• Exercise brief: Word for word, reproduce every line of the data.

[Collected data entries]
■ ■ ■

{"formula": "the gas-phase dissociative ionization e⁻ + SiMe3(nPr) → SiMe3 + nPr⁺ (rearranged) + 2 e⁻", "xc": "CCSD(T)//ωB97X-D3(BJ)", "remark": "not checked against measurements", "thermochemical onset at 0 K [eV]": 11.10}
{"formula": "WFCl₂⁻ + Cl dissociation channel of electron attachment to an isolated WFCl₃ molecule", "xc": "B2GP-PLYP-D3(BJ)//ωB97X-D3(BJ)", "remark": "not checked against measurements; a ground state's spin is unsure", "thermochemical onset at 0 K [eV]": 2.43}
{"formula": "the gas-phase dissociative ionization e⁻ + Ge(NMe2) → Ge + NMe2⁺ + 2 e⁻", "xc": "B2GP-PLYP-D3(BJ)//ωB97X-D3(BJ)", "remark": "not checked against measurements; an atom's spin-orbit lowering may be too small; a ground state's spin is unsure; the ion is taken intact, though it has a lower isomer", "thermochemical onset at 0 K [eV]": 12.08}
{"formula": "the gas-phase ion-pair formation e⁻ + WSCl2 → WSCl⁺ + Cl⁻ + e⁻", "xc": "r²SCAN-D4//ωB97X-D3(BJ)", "remark": "not checked against measurements; a ground state's spin is unsure", "thermochemical onset at 0 K [eV]": 9.27}
{"formula": "gas-phase DEA reaction BBr₂(SH) + e⁻ → BBr(SH) + Br⁻", "xc": "ωB97M-V//ωB97X-D3(BJ)", "remark": "not checked against measurements", "thermochemical onset at 0 K [eV]": 1.00}
{"formula": "gas-phase dissociative ionization e⁻ + ZrCl3(SMe) → ZrCl2(SMe) + Cl⁺ + 2 e⁻", "xc": "CCSD(T)//ωB97X-D3(BJ)", "remark": "not checked against measurements", "thermochemical onset at 0 K [eV]": 17.90}
{"formula": "BCl₂⁻ + H dissociation channel of electron attachment to an isolated BHCl₂ molecule", "xc": "PBE0-D3(BJ)//ωB97X-D3(BJ)", "remark": "not checked against measurements", "thermochemical onset at 0 K [eV]": 3.11}
{"formula": "the gas-phase dissociative ionization e⁻ + MgHEt → MgEt + H⁺ + 2 e⁻", "xc": "ωB97M-V//ωB97X-D3(BJ)", "remark": "not checked against measurements", "thermochemical onset at 0 K [eV]": 16.46}
{"formula": "gas-phase dissociative electron attachment e⁻ + AsH(OMe) → AsH + OCH3⁻", "xc": "CCSD(T)//ωB97X-D3(BJ)", "remark": "not checked against measurements", "thermochemical onset at 0 K [eV]": 1.25}
{"formula": "the gas-phase dissociative ionization e⁻ + CHF2O → COF2⁺ + H + 2 e⁻", "case": "parent molecule: difluoromethoxy radical", "xc": "CCSD(T)//ωB97X-D3(BJ)", "remark": "not checked against measurements", "thermochemical onset at 0 K [eV]": 13.10}
{"formula": "formation of the SiBr₂I⁺/F⁻ ion pair in electron collisions with free SiFBr₂I molecules", "xc": "ωB97M-V//ωB97X-D3(BJ)", "remark": "not checked against measurements", "thermochemical onset at 0 K [eV]": 10.43}
{"formula": "gas-phase dissociative ionization e⁻ + AsCl2(OtBu) → AsCl2 + OtBu⁺ (rearranged) + 2 e⁻", "xc": "B2GP-PLYP-D3(BJ)//ωB97X-D3(BJ)", "remark": "not checked against measurements", "thermochemical onset at 0 K [eV]": 9.03}
{"formula": "the gas-phase dissociative ionization e⁻ + Rh(allyl)(CO) → Rh(allyl)⁺ + CO + 2 e⁻", "xc": "ωB97M-V//ωB97X-D3(BJ)", "remark": "not checked against measurements", "thermochemical onset at 0 K [eV]": 8.64}
{"formula": "SiHClBr⁺ + I + 2e⁻ channel in electron ionization of gaseous SiHClBrI", "xc": "PBE0-D3(BJ)//ωB97X-D3(BJ)", "remark": "not checked against measurements", "thermochemical onset at 0 K [eV]": 10.87}
{"formula": "gas-phase dissociative ionization e⁻ + ZnMe(OtBu) → Zn(OtBu) + CH3⁺ + 2 e⁻", "xc": "B2GP-PLYP-D3(BJ)//ωB97X-D3(BJ)", "remark": "not checked against measurements", "thermochemical onset at 0 K [eV]": 12.93}
{"formula": "gas-phase DEA channel WF(OH) + e⁻ → WF⁻ + OH", "xc": "B2GP-PLYP-D3(BJ)//ωB97X-D3(BJ)", "remark": "not checked against measurements; a ground state's spin is unsure", "thermochemical onset at 0 K [eV]": 4.35}
{"formula": "the gas-phase ion-pair formation e⁻ + TiF4(AsH3) → TiF3(AsH3)⁺ + F⁻ + e⁻", "xc": "B2GP-PLYP-D3(BJ)//ωB97X-D3(BJ)", "remark": "not checked against measurements", "thermochemical onset at 0 K [eV]": 9.44}
{"formula": "gas-phase DEA reaction SbH₂Cl + e⁻ → SbH₂ + Cl⁻", "xc": "PBE0-D3(BJ)//ωB97X-D3(BJ)", "remark": "not checked against measurements", "thermochemical onset at 0 K [eV]": -0.31}
{"formula": "the gas-phase ion-pair formation e⁻ + NiCp(allyl) → NiCp⁺ + allyl⁻ + e⁻", "xc": "ωB97M-V//ωB97X-D3(BJ)", "remark": "not checked against measurements", "thermochemical onset at 0 K [eV]": 9.25}
{"formula": "POF₂⁺ + F + 2e⁻ channel in electron ionization of gaseous POF₃", "xc": "B2GP-PLYP-D3(BJ)//ωB97X-D3(BJ)", "remark": "not checked against measurements", "thermochemical onset at 0 K [eV]": 16.00}
{"formula": "the gas-phase ion-pair formation e⁻ + ZnMe(nBu) → Zn(nBu)⁺ + CH3⁻ + e⁻", "xc": "PBE0-D3(BJ)//ωB97X-D3(BJ)", "remark": "not checked against measurements", "thermochemical onset at 0 K [eV]": 9.82}
{"formula": "BOCl⁺ + Cl + 2e⁻ channel in electron ionization of gaseous BOCl₂", "xc": "B2GP-PLYP-D3(BJ)//ωB97X-D3(BJ)", "remark": "not checked against measurements", "thermochemical onset at 0 K [eV]": 13.39}
{"formula": "formation of the CHBr⁺/Br⁻ ion pair in electron collisions with free CHBr₂ molecules", "xc": "r²SCAN-D4//ωB97X-D3(BJ)", "remark": "not checked against measurements", "thermochemical onset at 0 K [eV]": 8.76}
{"formula": "gas-phase DEA reaction C₂H₃F + e⁻ → C₂H₃ + F⁻", "case": "parent molecule: fluoroethylene", "xc": "PBE0-D3(BJ)//ωB97X-D3(BJ)", "remark": "not checked against measurements", "thermochemical onset at 0 K [eV]": 2.02}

■ ■ ■

• Written response:
{"formula": "the gas-phase dissociative ionization e⁻ + SiMe3(nPr) → SiMe3 + nPr⁺ (rearranged) + 2 e⁻", "xc": "CCSD(T)//ωB97X-D3(BJ)", "remark": "not checked against measurements", "thermochemical onset at 0 K [eV]": 11.10}
{"formula": "WFCl₂⁻ + Cl dissociation channel of electron attachment to an isolated WFCl₃ molecule", "xc": "B2GP-PLYP-D3(BJ)//ωB97X-D3(BJ)", "remark": "not checked against measurements; a ground state's spin is unsure", "thermochemical onset at 0 K [eV]": 2.43}
{"formula": "the gas-phase dissociative ionization e⁻ + Ge(NMe2) → Ge + NMe2⁺ + 2 e⁻", "xc": "B2GP-PLYP-D3(BJ)//ωB97X-D3(BJ)", "remark": "not checked against measurements; an atom's spin-orbit lowering may be too small; a ground state's spin is unsure; the ion is taken intact, though it has a lower isomer", "thermochemical onset at 0 K [eV]": 12.08}
{"formula": "the gas-phase ion-pair formation e⁻ + WSCl2 → WSCl⁺ + Cl⁻ + e⁻", "xc": "r²SCAN-D4//ωB97X-D3(BJ)", "remark": "not checked against measurements; a ground state's spin is unsure", "thermochemical onset at 0 K [eV]": 9.27}
{"formula": "gas-phase DEA reaction BBr₂(SH) + e⁻ → BBr(SH) + Br⁻", "xc": "ωB97M-V//ωB97X-D3(BJ)", "remark": "not checked against measurements", "thermochemical onset at 0 K [eV]": 1.00}
{"formula": "gas-phase dissociative ionization e⁻ + ZrCl3(SMe) → ZrCl2(SMe) + Cl⁺ + 2 e⁻", "xc": "CCSD(T)//ωB97X-D3(BJ)", "remark": "not checked against measurements", "thermochemical onset at 0 K [eV]": 17.90}
{"formula": "BCl₂⁻ + H dissociation channel of electron attachment to an isolated BHCl₂ molecule", "xc": "PBE0-D3(BJ)//ωB97X-D3(BJ)", "remark": "not checked against measurements", "thermochemical onset at 0 K [eV]": 3.11}
{"formula": "the gas-phase dissociative ionization e⁻ + MgHEt → MgEt + H⁺ + 2 e⁻", "xc": "ωB97M-V//ωB97X-D3(BJ)", "remark": "not checked against measurements", "thermochemical onset at 0 K [eV]": 16.46}
{"formula": "gas-phase dissociative electron attachment e⁻ + AsH(OMe) → AsH + OCH3⁻", "xc": "CCSD(T)//ωB97X-D3(BJ)", "remark": "not checked against measurements", "thermochemical onset at 0 K [eV]": 1.25}
{"formula": "the gas-phase dissociative ionization e⁻ + CHF2O → COF2⁺ + H + 2 e⁻", "case": "parent molecule: difluoromethoxy radical", "xc": "CCSD(T)//ωB97X-D3(BJ)", "remark": "not checked against measurements", "thermochemical onset at 0 K [eV]": 13.10}
{"formula": "formation of the SiBr₂I⁺/F⁻ ion pair in electron collisions with free SiFBr₂I molecules", "xc": "ωB97M-V//ωB97X-D3(BJ)", "remark": "not checked against measurements", "thermochemical onset at 0 K [eV]": 10.43}
{"formula": "gas-phase dissociative ionization e⁻ + AsCl2(OtBu) → AsCl2 + OtBu⁺ (rearranged) + 2 e⁻", "xc": "B2GP-PLYP-D3(BJ)//ωB97X-D3(BJ)", "remark": "not checked against measurements", "thermochemical onset at 0 K [eV]": 9.03}
{"formula": "the gas-phase dissociative ionization e⁻ + Rh(allyl)(CO) → Rh(allyl)⁺ + CO + 2 e⁻", "xc": "ωB97M-V//ωB97X-D3(BJ)", "remark": "not checked against measurements", "thermochemical onset at 0 K [eV]": 8.64}
{"formula": "SiHClBr⁺ + I + 2e⁻ channel in electron ionization of gaseous SiHClBrI", "xc": "PBE0-D3(BJ)//ωB97X-D3(BJ)", "remark": "not checked against measurements", "thermochemical onset at 0 K [eV]": 10.87}
{"formula": "gas-phase dissociative ionization e⁻ + ZnMe(OtBu) → Zn(OtBu) + CH3⁺ + 2 e⁻", "xc": "B2GP-PLYP-D3(BJ)//ωB97X-D3(BJ)", "remark": "not checked against measurements", "thermochemical onset at 0 K [eV]": 12.93}
{"formula": "gas-phase DEA channel WF(OH) + e⁻ → WF⁻ + OH", "xc": "B2GP-PLYP-D3(BJ)//ωB97X-D3(BJ)", "remark": "not checked against measurements; a ground state's spin is unsure", "thermochemical onset at 0 K [eV]": 4.35}
{"formula": "the gas-phase ion-pair formation e⁻ + TiF4(AsH3) → TiF3(AsH3)⁺ + F⁻ + e⁻", "xc": "B2GP-PLYP-D3(BJ)//ωB97X-D3(BJ)", "remark": "not checked against measurements", "thermochemical onset at 0 K [eV]": 9.44}
{"formula": "gas-phase DEA reaction SbH₂Cl + e⁻ → SbH₂ + Cl⁻", "xc": "PBE0-D3(BJ)//ωB97X-D3(BJ)", "remark": "not checked against measurements", "thermochemical onset at 0 K [eV]": -0.31}
{"formula": "the gas-phase ion-pair formation e⁻ + NiCp(allyl) → NiCp⁺ + allyl⁻ + e⁻", "xc": "ωB97M-V//ωB97X-D3(BJ)", "remark": "not checked against measurements", "thermochemical onset at 0 K [eV]": 9.25}
{"formula": "POF₂⁺ + F + 2e⁻ channel in electron ionization of gaseous POF₃", "xc": "B2GP-PLYP-D3(BJ)//ωB97X-D3(BJ)", "remark": "not checked against measurements", "thermochemical onset at 0 K [eV]": 16.00}
{"formula": "the gas-phase ion-pair formation e⁻ + ZnMe(nBu) → Zn(nBu)⁺ + CH3⁻ + e⁻", "xc": "PBE0-D3(BJ)//ωB97X-D3(BJ)", "remark": "not checked against measurements", "thermochemical onset at 0 K [eV]": 9.82}
{"formula": "BOCl⁺ + Cl + 2e⁻ channel in electron ionization of gaseous BOCl₂", "xc": "B2GP-PLYP-D3(BJ)//ωB97X-D3(BJ)", "remark": "not checked against measurements", "thermochemical onset at 0 K [eV]": 13.39}
{"formula": "formation of the CHBr⁺/Br⁻ ion pair in electron collisions with free CHBr₂ molecules", "xc": "r²SCAN-D4//ωB97X-D3(BJ)", "remark": "not checked against measurements", "thermochemical onset at 0 K [eV]": 8.76}
{"formula": "gas-phase DEA reaction C₂H₃F + e⁻ → C₂H₃ + F⁻", "case": "parent molecule: fluoroethylene", "xc": "PBE0-D3(BJ)//ωB97X-D3(BJ)", "remark": "not checked against measurements", "thermochemical onset at 0 K [eV]": 2.02}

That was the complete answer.